### About this exercise
Once the line with "Cl36 -0.00104 -0.00175 -0.00023" is found in the entries below, repeat it and each following line exactly, up to and including the line with "Cl10 -0.00020 0.00054 -0.00010". Add no other lines.

[Stored records]
_____

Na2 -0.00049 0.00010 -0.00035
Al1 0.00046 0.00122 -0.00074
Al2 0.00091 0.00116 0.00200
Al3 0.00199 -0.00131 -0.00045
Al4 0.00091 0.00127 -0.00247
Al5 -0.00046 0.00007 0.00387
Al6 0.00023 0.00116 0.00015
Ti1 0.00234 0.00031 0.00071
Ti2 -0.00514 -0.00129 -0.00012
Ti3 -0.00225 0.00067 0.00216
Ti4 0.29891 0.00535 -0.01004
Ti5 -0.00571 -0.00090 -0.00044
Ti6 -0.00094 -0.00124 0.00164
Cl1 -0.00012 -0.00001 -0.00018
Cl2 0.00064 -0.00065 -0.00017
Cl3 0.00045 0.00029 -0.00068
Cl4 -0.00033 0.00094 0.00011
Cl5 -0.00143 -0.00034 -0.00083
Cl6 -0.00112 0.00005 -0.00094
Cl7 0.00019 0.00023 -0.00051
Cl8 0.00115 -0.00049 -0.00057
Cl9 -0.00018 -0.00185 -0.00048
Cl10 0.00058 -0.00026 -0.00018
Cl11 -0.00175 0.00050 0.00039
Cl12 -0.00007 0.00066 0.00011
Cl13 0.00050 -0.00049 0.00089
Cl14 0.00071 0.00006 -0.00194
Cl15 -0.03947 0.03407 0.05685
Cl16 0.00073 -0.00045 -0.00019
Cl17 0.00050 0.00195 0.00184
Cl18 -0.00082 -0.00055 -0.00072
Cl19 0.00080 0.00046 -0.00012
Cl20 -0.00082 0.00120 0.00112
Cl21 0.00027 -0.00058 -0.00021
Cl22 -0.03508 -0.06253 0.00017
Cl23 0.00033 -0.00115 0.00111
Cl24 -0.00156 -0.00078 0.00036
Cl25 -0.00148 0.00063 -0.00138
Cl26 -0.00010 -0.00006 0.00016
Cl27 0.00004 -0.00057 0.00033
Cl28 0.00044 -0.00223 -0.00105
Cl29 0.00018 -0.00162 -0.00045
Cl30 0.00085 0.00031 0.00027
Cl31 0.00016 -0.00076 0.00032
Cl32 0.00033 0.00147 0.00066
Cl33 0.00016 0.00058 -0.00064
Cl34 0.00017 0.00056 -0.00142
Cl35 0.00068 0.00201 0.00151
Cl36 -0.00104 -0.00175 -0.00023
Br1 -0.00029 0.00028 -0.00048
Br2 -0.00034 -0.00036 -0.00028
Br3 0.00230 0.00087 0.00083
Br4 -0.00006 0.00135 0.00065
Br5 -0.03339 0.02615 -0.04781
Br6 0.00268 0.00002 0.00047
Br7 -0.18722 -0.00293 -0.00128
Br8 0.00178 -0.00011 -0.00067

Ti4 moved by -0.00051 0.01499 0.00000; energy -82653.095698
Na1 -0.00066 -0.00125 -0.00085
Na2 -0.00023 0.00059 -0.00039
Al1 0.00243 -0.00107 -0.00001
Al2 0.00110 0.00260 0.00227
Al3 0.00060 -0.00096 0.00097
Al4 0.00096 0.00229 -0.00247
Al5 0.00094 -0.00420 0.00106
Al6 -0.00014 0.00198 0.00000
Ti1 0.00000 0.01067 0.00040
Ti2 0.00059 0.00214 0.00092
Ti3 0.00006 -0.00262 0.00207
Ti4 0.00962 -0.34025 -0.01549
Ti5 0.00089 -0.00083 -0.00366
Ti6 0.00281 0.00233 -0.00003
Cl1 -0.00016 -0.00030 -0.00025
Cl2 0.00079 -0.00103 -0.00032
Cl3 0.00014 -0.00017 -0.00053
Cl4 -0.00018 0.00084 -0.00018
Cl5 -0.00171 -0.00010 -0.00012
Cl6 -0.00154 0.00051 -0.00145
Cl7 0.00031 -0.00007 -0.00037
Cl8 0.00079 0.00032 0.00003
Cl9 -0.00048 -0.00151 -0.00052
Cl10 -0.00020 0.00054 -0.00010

_____

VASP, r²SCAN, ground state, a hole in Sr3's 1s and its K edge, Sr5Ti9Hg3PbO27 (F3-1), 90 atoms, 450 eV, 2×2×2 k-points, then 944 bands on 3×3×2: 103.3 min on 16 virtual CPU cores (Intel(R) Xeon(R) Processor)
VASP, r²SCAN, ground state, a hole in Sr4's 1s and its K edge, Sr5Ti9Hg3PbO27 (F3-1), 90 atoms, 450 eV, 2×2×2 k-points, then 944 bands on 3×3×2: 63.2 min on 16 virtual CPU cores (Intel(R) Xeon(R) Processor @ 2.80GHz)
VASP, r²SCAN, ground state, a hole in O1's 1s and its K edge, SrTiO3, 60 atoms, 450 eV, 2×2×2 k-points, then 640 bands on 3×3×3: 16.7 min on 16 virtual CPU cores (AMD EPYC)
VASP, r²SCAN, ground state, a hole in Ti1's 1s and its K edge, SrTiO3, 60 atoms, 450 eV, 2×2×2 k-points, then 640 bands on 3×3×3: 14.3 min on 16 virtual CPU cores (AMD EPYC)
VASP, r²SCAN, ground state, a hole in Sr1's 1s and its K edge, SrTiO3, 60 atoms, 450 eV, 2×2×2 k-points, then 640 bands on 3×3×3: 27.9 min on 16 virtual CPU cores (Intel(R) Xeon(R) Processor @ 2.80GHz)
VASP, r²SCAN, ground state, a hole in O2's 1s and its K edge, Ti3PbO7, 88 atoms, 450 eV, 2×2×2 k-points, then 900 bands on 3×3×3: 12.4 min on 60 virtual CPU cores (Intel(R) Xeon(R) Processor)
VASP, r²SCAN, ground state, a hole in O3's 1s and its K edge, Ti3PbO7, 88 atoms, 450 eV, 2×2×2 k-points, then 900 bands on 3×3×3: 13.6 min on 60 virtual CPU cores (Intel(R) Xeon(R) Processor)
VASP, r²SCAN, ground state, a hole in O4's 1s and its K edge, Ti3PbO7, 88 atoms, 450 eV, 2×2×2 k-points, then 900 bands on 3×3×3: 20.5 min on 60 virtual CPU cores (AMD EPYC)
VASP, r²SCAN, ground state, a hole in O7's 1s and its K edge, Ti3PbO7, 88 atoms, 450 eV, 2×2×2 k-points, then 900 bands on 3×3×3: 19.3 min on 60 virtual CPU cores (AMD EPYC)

_____

### Output of the exercise
Cl36 -0.00104 -0.00175 -0.00023
Br1 -0.00029 0.00028 -0.00048
Br2 -0.00034 -0.00036 -0.00028
Br3 0.00230 0.00087 0.00083
Br4 -0.00006 0.00135 0.00065
Br5 -0.03339 0.02615 -0.04781
Br6 0.00268 0.00002 0.00047
Br7 -0.18722 -0.00293 -0.00128
Br8 0.00178 -0.00011 -0.00067

Ti4 moved by -0.00051 0.01499 0.00000; energy -82653.095698
Na1 -0.00066 -0.00125 -0.00085
Na2 -0.00023 0.00059 -0.00039
Al1 0.00243 -0.00107 -0.00001
Al2 0.00110 0.00260 0.00227
Al3 0.00060 -0.00096 0.00097
Al4 0.00096 0.00229 -0.00247
Al5 0.00094 -0.00420 0.00106
Al6 -0.00014 0.00198 0.00000
Ti1 0.00000 0.01067 0.00040
Ti2 0.00059 0.00214 0.00092
Ti3 0.00006 -0.00262 0.00207
Ti4 0.00962 -0.34025 -0.01549
Ti5 0.00089 -0.00083 -0.00366
Ti6 0.00281 0.00233 -0.00003
Cl1 -0.00016 -0.00030 -0.00025
Cl2 0.00079 -0.00103 -0.00032
Cl3 0.00014 -0.00017 -0.00053
Cl4 -0.00018 0.00084 -0.00018
Cl5 -0.00171 -0.00010 -0.00012
Cl6 -0.00154 0.00051 -0.00145
Cl7 0.00031 -0.00007 -0.00037
Cl8 0.00079 0.00032 0.00003
Cl9 -0.00048 -0.00151 -0.00052
Cl10 -0.00020 0.00054 -0.00010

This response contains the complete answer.